Assigned task:
Please keep to the lines below from the one with "1. C-type yttrium" through the one with "2. CCHCHCHCCC* dissociation", and restate them word for word, ends included.

Provided data:

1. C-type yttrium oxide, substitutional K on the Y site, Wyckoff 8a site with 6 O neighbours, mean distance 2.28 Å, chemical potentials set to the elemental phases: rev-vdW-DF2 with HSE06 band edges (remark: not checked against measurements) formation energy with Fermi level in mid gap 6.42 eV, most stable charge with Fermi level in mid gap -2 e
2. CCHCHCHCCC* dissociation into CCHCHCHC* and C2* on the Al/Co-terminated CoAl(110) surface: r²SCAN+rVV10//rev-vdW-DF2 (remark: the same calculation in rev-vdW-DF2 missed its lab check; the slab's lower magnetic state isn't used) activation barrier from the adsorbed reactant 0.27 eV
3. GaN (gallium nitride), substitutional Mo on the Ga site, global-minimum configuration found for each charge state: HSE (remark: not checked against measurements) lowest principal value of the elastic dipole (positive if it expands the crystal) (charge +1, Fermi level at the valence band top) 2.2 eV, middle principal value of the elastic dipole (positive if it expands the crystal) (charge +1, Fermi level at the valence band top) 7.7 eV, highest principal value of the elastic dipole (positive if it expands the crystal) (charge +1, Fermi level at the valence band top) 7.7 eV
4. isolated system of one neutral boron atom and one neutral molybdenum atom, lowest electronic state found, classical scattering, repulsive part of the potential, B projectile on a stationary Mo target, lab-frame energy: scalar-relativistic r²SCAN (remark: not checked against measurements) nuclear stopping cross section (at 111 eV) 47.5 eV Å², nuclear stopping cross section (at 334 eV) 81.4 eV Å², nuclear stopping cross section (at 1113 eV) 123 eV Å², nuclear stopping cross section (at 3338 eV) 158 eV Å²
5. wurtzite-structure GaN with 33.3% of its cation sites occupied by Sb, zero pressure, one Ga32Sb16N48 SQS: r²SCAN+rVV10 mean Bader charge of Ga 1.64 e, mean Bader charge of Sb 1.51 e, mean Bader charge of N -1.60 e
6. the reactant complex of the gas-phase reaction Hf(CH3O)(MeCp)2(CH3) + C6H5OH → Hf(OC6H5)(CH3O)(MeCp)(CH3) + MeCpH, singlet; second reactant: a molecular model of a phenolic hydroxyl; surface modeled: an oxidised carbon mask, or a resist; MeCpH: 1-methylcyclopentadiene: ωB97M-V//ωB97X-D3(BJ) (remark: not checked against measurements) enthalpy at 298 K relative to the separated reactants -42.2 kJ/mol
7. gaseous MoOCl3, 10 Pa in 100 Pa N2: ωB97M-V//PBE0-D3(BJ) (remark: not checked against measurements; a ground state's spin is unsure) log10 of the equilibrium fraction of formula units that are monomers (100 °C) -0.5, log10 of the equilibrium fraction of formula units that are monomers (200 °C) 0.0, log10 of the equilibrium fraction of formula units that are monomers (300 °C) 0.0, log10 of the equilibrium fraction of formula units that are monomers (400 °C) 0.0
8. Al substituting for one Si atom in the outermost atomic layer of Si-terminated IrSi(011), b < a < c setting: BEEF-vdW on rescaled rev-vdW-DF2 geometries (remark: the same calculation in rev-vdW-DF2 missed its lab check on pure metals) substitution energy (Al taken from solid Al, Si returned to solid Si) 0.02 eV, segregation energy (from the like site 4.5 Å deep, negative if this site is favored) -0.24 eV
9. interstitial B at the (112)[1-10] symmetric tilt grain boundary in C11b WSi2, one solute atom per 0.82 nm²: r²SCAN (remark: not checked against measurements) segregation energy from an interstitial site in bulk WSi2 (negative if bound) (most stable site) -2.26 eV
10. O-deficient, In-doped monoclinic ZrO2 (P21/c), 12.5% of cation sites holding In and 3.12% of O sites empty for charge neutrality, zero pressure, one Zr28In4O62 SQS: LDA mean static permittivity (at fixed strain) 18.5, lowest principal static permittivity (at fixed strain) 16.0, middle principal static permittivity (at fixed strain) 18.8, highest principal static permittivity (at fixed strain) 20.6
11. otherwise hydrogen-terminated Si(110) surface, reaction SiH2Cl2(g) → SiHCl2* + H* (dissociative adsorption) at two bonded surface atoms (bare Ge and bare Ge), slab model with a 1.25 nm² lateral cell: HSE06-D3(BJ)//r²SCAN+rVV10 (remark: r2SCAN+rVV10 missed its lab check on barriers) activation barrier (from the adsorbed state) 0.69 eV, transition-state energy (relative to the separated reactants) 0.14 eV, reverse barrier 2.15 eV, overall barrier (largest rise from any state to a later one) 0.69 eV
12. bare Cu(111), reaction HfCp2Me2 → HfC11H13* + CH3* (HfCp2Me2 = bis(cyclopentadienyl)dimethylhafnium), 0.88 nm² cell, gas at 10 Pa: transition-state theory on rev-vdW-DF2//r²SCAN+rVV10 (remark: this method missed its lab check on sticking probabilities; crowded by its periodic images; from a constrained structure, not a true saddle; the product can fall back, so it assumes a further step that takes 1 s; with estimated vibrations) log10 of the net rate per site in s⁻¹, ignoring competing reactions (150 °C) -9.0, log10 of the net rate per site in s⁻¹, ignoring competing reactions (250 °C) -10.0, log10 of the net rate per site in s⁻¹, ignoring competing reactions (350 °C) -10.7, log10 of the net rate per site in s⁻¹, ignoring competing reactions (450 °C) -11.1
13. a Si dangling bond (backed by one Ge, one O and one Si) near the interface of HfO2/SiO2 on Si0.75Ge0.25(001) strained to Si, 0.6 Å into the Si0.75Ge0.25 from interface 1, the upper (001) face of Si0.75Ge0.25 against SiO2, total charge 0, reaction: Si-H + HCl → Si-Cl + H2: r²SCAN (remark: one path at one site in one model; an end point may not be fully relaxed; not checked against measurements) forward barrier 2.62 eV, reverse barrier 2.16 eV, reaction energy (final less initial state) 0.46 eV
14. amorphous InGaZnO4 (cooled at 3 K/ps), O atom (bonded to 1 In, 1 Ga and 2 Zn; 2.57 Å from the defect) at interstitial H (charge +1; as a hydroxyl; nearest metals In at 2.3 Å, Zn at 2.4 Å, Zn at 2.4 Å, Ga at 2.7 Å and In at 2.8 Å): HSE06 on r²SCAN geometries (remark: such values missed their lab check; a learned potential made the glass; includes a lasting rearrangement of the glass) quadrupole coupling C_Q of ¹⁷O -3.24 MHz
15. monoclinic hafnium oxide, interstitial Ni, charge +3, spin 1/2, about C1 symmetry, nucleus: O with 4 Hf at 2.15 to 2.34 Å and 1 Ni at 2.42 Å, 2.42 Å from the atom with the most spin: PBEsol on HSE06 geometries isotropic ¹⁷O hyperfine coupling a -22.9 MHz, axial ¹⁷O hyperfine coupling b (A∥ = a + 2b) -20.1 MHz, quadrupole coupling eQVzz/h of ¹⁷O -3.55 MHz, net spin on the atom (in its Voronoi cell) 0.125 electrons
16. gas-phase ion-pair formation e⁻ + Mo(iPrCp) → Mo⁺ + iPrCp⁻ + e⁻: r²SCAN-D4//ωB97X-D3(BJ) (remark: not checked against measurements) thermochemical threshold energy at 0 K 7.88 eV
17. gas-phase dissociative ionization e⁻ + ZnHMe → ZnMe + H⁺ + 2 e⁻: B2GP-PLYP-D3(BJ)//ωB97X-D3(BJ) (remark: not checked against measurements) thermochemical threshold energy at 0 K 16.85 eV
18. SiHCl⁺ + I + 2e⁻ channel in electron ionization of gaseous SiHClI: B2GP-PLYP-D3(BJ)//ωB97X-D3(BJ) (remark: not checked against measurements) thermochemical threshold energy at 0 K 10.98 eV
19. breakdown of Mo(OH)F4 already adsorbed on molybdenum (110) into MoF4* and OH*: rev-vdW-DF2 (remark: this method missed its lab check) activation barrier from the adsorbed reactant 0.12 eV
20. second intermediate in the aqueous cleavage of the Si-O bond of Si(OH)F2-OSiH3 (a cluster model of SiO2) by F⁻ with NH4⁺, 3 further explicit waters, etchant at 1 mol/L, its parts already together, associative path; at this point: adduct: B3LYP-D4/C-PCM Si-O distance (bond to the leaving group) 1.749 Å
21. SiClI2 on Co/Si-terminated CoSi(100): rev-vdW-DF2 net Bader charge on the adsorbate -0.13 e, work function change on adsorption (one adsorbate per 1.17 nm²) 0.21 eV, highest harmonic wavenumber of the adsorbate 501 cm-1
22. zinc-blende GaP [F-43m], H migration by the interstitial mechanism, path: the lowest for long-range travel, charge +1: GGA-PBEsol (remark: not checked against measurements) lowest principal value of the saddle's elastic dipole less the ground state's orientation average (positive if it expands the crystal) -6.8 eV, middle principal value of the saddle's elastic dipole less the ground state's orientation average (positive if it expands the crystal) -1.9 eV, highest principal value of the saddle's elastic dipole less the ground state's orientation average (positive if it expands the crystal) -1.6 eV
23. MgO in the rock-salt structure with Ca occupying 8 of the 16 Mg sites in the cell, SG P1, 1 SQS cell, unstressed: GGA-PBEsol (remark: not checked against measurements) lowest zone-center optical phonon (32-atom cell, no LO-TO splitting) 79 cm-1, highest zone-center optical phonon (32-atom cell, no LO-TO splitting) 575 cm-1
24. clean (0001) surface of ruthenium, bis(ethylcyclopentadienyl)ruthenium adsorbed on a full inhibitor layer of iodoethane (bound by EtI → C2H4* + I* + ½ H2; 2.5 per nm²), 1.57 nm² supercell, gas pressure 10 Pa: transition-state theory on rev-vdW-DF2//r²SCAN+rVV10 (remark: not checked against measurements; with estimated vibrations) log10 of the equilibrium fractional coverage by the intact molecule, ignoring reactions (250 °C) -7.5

...

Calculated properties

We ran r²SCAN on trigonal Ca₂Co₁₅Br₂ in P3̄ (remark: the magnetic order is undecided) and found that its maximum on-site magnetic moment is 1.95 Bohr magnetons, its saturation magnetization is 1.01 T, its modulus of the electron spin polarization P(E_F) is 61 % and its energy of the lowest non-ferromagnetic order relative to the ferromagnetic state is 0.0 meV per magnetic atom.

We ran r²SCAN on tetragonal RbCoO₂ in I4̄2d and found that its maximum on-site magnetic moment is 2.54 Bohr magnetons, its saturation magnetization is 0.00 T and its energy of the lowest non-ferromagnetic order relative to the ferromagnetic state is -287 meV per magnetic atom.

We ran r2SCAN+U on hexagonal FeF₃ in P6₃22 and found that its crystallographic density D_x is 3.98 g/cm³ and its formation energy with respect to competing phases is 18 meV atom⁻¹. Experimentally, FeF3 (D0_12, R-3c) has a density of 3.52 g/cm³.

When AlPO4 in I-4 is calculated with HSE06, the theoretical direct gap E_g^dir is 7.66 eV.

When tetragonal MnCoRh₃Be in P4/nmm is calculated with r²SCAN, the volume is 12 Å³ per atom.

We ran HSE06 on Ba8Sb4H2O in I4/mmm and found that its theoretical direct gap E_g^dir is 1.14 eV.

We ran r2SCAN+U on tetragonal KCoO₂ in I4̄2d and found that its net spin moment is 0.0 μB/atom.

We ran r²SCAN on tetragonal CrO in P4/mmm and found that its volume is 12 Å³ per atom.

--

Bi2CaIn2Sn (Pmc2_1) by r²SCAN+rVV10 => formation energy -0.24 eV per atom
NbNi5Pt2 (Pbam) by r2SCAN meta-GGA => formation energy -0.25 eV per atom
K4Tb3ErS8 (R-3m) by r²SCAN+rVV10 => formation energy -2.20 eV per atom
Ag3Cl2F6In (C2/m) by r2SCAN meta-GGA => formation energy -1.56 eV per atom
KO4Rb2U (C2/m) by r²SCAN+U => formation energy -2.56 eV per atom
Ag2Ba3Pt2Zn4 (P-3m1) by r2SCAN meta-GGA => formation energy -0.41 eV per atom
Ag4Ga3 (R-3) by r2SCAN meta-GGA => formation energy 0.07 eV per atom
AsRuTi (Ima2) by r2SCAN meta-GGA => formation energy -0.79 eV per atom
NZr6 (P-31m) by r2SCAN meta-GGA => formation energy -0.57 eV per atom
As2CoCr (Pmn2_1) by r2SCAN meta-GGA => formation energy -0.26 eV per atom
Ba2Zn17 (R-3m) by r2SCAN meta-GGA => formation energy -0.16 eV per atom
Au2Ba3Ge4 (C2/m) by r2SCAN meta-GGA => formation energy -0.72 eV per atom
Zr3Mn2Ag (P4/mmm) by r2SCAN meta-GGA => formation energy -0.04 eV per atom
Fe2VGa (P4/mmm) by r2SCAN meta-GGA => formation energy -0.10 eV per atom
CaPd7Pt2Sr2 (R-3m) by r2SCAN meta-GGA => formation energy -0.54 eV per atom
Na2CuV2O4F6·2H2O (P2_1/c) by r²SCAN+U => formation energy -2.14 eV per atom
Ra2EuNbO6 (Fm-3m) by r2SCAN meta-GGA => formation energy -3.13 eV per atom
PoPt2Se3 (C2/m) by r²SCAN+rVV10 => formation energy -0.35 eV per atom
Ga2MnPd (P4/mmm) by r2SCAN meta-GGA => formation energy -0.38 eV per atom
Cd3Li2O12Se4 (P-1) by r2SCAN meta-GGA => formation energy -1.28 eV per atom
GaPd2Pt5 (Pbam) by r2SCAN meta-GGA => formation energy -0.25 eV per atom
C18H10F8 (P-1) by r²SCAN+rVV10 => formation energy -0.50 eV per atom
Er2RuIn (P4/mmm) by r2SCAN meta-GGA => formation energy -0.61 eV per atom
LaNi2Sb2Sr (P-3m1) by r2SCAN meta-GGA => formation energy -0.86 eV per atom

Exercise response:
1. C-type yttrium oxide, substitutional K on the Y site, Wyckoff 8a site with 6 O neighbours, mean distance 2.28 Å, chemical potentials set to the elemental phases: rev-vdW-DF2 with HSE06 band edges (remark: not checked against measurements) formation energy with Fermi level in mid gap 6.42 eV, most stable charge with Fermi level in mid gap -2 e
2. CCHCHCHCCC* dissociation into CCHCHCHC* and C2* on the Al/Co-terminated CoAl(110) surface: r²SCAN+rVV10//rev-vdW-DF2 (remark: the same calculation in rev-vdW-DF2 missed its lab check; the slab's lower magnetic state isn't used) activation barrier from the adsorbed reactant 0.27 eV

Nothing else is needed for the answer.